Please output, without any change, the lines of the material below from the very first through the one with "They can include".

============================================================

Relaxed structures from a DFT study of the reaction Si-O + H2O → Si-OH + H-O of one molecule with one Si-O bond in amorphous SiO2 of low density

They can include metastable forms, forms that only their symmetry keeps from distorting, and reference structures, such as a clean host or a free molecule. Many lattices were held, and may come from another functional. Learned potentials proposed many of the starting structures, and made any amorphous part.

A cell of the film after the gas was taken out (72 O and 36 Si atoms), relaxed in r2SCAN+rVV10:
108
Lattice="12.0063 -0.0987 -0.417 -0.0958 12.1549 0.129 -0.4126 0.1279 12.502" pbc="T T T"
O 10.161 1.202 -0.16
O 7.895 2.537 -0.041
Si 7.564 4.096 -0.007
O 1.807 4.373 0.02
Si 10.782 10.137 0.137
O 11.798 11.407 0.152
O 1.601 7.037 0.317
O 11.665 8.796 0.318
O 7.847 12.067 0.329
O 8.898 4.954 0.383
O 0.732 1.881 0.534
Si 0.541 3.49 0.538
Si 1.248 8.557 0.742
O 7.205 9.546 0.726
Si 7.1 7.935 0.793
O 6.442 4.338 1.138
O 9.658 10.338 1.286
Si 8.087 10.781 1.297
O 8.495 7.36 1.409
Si 9.097 5.886 1.706
O 5.853 7.538 1.75
O 0.179 4.006 2.008
O 10.649 5.996 2.113
O 1.788 8.712 2.258
Si 6.716 4.491 2.724
O 7.663 11.128 2.833
O 8.201 5.177 2.876
Si -0.041 5.256 2.991
O 1.23 6.248 3.057
Si 5.277 7.041 3.186
O 5.574 5.449 3.334
O 3.695 7.243 3.271
O 6.729 3.022 3.393
Si 2.127 7.569 3.362
O 8.543 1.096 4.037
O 11.723 4.485 4.012
Si 8.305 11.621 4.247
O 6.014 7.87 4.387
O 9.664 10.743 4.446
O 8.637 8.257 4.518
Si 7.532 2.267 4.573
O 11.285 8.597 4.697
O 1.786 8.104 4.848
Si 9.843 9.238 5.04
Si 7.339 7.586 5.269
O 8.35 3.4 5.363
O 7.378 5.97 5.416
Si 11.39 5.037 5.481
O 6.456 1.575 5.565
O 9.861 5.505 5.567
O 7.416 11.357 5.603
Si 0.535 7.992 5.869
Si 8.434 4.882 5.967
O 0.286 6.43 6.206
Si 6.494 0.154 6.335
O 4.955 11.589 6.336
O 11.606 3.828 6.503
O 9.762 9.307 6.66
O 7.386 8.204 6.787
O 2.635 0.073 7.122
O 3.218 9.664 7.122
O 0.855 8.688 7.296
Si 3.768 11.162 7.323
O 8.207 4.738 7.568
Si 8.799 8.419 7.598
O 6.9 0.466 7.89
O 10.765 1.702 7.923
O 9.484 6.978 7.906
O 1.329 2.277 7.955
Si 2.204 8.907 8.149
Si -0.121 2.977 8.163
Si 1.83 0.789 8.335
O 2.858 7.505 8.645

============================================================

[Worked solution]
Relaxed structures from a DFT study of the reaction Si-O + H2O → Si-OH + H-O of one molecule with one Si-O bond in amorphous SiO2 of low density

They can include metastable forms, forms that only their symmetry keeps from distorting, and reference structures, such as a clean host or a free molecule. Many lattices were held, and may come from another functional. Learned potentials proposed many of the starting structures, and made any amorphous part.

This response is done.